## EXERCISE DESCRIPTION
Lines from the one containing "We ran PBEsol on Pb2Hg2SeTe3" through the last line of the material below: print these exactly, and only these.
=== Begin Enclosure ===
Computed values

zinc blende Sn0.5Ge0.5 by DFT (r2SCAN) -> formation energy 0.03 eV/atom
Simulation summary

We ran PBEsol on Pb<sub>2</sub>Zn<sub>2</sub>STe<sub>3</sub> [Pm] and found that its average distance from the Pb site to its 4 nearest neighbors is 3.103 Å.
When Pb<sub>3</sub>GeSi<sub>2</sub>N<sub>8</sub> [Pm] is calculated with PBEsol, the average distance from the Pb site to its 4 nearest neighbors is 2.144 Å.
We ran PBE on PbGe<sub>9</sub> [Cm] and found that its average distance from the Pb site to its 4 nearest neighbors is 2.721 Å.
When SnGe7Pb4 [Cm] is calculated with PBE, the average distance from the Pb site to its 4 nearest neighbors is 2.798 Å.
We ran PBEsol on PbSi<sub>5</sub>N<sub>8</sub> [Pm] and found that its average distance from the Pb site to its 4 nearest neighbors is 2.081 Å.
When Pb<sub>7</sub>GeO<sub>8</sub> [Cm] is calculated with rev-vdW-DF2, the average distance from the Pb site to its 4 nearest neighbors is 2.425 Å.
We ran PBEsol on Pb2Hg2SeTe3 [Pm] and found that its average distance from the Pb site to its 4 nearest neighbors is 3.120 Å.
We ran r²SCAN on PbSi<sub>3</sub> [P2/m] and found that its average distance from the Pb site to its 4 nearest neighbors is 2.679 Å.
=== End Enclosure ===
## COMPLETED TASK
We ran PBEsol on Pb2Hg2SeTe3 [Pm] and found that its average distance from the Pb site to its 4 nearest neighbors is 3.120 Å.
We ran r²SCAN on PbSi<sub>3</sub> [P2/m] and found that its average distance from the Pb site to its 4 nearest neighbors is 2.679 Å.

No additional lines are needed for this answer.